Required work. Take the data that follows and return it exactly.

Given material.
• • • •
DFT results

compound & symmetry & functional & result \\
\hline
tetragonal LiAcAgGe$_{2}$ & I$\bar{4}$m2 & r²SCAN & plasma frequency 4.00 eV; rms Fermi velocity 7.02 ×10⁵ m/s; resistivity times mean free path 22.5 ×10⁻¹⁶ Ω m²; lowest plasma frequency 3.76 eV; highest plasma frequency 4.12 eV; resistivity times mean free path along best axis 21.4 ×10⁻¹⁶ Ω m² \\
• • • •
Your solution.
DFT results

compound & symmetry & functional & result \\
\hline
tetragonal LiAcAgGe$_{2}$ & I$\bar{4}$m2 & r²SCAN & plasma frequency 4.00 eV; rms Fermi velocity 7.02 ×10⁵ m/s; resistivity times mean free path 22.5 ×10⁻¹⁶ Ω m²; lowest plasma frequency 3.76 eV; highest plasma frequency 4.12 eV; resistivity times mean free path along best axis 21.4 ×10⁻¹⁶ Ω m² \\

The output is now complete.